EXERCISE OBJECTIVE — Reproduce each line from the first in the data through the line that contains "0.05 | O 99%; stretches B–O symmetrically |" exactly; give nothing else.

^^^^^^^^

| 735.49 | A | 735.59 | 735.82 | -0.49 ± 0.88 | -0.01 | B 71%, O 29%; bends BO₃ groups |
| 935.51 | A | 936.53 | 934.29 | 4.72 ± 0.30 | 0.10 | O 100%; stretches B–O symmetrically |
| 940.17 | A | 941.10 | 939.05 | 4.32 ± 0.25 | 0.09 | O 99%; stretches B–O symmetrically |
| 953.31 | A | 953.37 | 951.82 | 3.27 ± 2.92 | 0.07 | O 99%; stretches B–O symmetrically |
| 957.15 | A | 958.03 | 954.49 | 7.47 ± 3.52 | 0.15 | O 99%; stretches B–O symmetrically |
| 961.63 | A | 961.98 | 960.95 | 2.17 ± 0.64 | 0.04 | O 98%; stretches B–O symmetrically |
| 963.96 | A | 964.32 | 963.19 | 2.39 ± 0.81 | 0.05 | O 99%; stretches B–O symmetrically |
| 1200.14 | A | 1199.97 | 1199.43 | 1.15 ± 1.83 | 0.02 | B 74%, O 26%; stretches B–O out of phase |
| 1210.72 | A | 1211.68 | 1209.04 | 5.57 ± 1.32 | 0.09 | B 75%, O 25%; stretches B–O out of phase |
| 1212.96 | A | 1213.52 | 1211.81 | 3.60 ± 1.15 | 0.06 | B 75%, O 25%; stretches B–O out of phase |
| 1218.49 | A | 1219.44 | 1217.09 | 4.96 ± 0.78 | 0.08 | B 75%, O 25%; stretches B–O out of phase |
| 1223.90 | A | 1225.83 | 1220.30 | 11.65 ± 3.15 | 0.19 | B 74%, O 26%; stretches B–O out of phase |
| 1233.06 | A | 1234.09 | 1231.14 | 6.22 ± 1.66 | 0.10 | B 74%, O 26%; stretches B–O out of phase |
| 1236.76 | A | 1237.58 | 1234.74 | 6.00 ± 2.34 | 0.10 | B 74%, O 26%; stretches B–O out of phase |
| 1243.98 | A | 1244.48 | 1241.56 | 6.15 ± 3.85 | 0.10 | B 74%, O 26%; stretches B–O out of phase |
| 1257.35 | A | 1257.67 | 1255.96 | 3.59 ± 2.14 | 0.06 | B 73%, O 27%; stretches B–O out of phase |
| 1262.01 | A | 1263.41 | 1258.66 | 10.00 ± 3.78 | 0.16 | B 73%, O 27%; stretches B–O out of phase |
| 1307.03 | A | 1307.13 | 1305.56 | 3.30 ± 2.76 | 0.05 | B 72%, O 28%; stretches B–O out of phase |
| 1309.81 | A | 1310.77 | 1307.27 | 7.38 ± 3.09 | 0.11 | B 72%, O 28%; stretches B–O out of phase |

The slope with pressure (top) and the Grüneisen parameter (bottom) of each mode at Γ of ordering F2-6 (P1). An error bar is half the difference between the slopes from squeezing and from stretching.

The error bars are numerical, and rounded up. They leave out the functional's own error, which is usually the larger, and all effects of temperature.

```
Our DFT code, r²SCAN+rVV10, the forces in the squeezed cell: 33 atoms (P1 at rest), 5×3×2 k-points, 500 eV, 4 s (median of 199 runs) on one NVIDIA H100 GPU
Our DFT code, r²SCAN+rVV10, the forces in the stretched cell: 33 atoms (P1 at rest), 5×3×2 k-points, 500 eV, 4 s (median of 199 runs) on one NVIDIA H100 GPU
```
Eu4 -0.00133 0.00078 -0.00034
Eu5 0.00024 -0.00098 0.00127
Eu6 0.00034 -0.00065 -0.00042

Cr2 moved by -0.01500 0.00000 -0.00005
O1 0.00710 0.00011 -0.00273
O2 0.00654 -0.00534 0.00521
O3 0.01145 -0.00124 -0.00077
O4 0.01214 -0.00672 -0.00888
O5 0.01422 0.00107 -0.00042
O6 0.00842 -0.00258 0.00607
O7 0.00605 0.00973 0.00854
O8 0.01185 0.00605 0.00212
O9 0.00651 0.00534 0.00522
O10 0.00711 -0.00023 -0.00274
O11 0.01216 0.00670 -0.00886
O12 0.01146 0.00109 -0.00094
O13 0.00603 -0.00981 0.00837
O14 0.01193 -0.00612 0.00233
O15 0.01424 -0.00116 -0.00026
O16 0.00844 0.00267 0.00590
O17 0.00839 -0.00120 -0.00190
O18 -0.05925 0.03800 0.01194
O19 0.00920 0.00010 -0.00061
O20 -0.06287 -0.04157 0.01625
O21 -0.05623 0.00510 -0.02730
O22 0.01065 -0.00155 0.00514
O23 -0.06076 -0.00598 -0.02862
O24 0.01183 0.00441 0.00300
O25 -0.02023 -0.00916 0.00584
O26 0.00586 -0.00391 -0.00229
O27 -0.02067 0.00919 0.00800
O28 0.00673 0.00486 -0.00096
O29 -0.05790 0.02651 0.00973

^^^^^^^^

EXERCISE RESPONSE —
| 735.49 | A | 735.59 | 735.82 | -0.49 ± 0.88 | -0.01 | B 71%, O 29%; bends BO₃ groups |
| 935.51 | A | 936.53 | 934.29 | 4.72 ± 0.30 | 0.10 | O 100%; stretches B–O symmetrically |
| 940.17 | A | 941.10 | 939.05 | 4.32 ± 0.25 | 0.09 | O 99%; stretches B–O symmetrically |
| 953.31 | A | 953.37 | 951.82 | 3.27 ± 2.92 | 0.07 | O 99%; stretches B–O symmetrically |
| 957.15 | A | 958.03 | 954.49 | 7.47 ± 3.52 | 0.15 | O 99%; stretches B–O symmetrically |
| 961.63 | A | 961.98 | 960.95 | 2.17 ± 0.64 | 0.04 | O 98%; stretches B–O symmetrically |
| 963.96 | A | 964.32 | 963.19 | 2.39 ± 0.81 | 0.05 | O 99%; stretches B–O symmetrically |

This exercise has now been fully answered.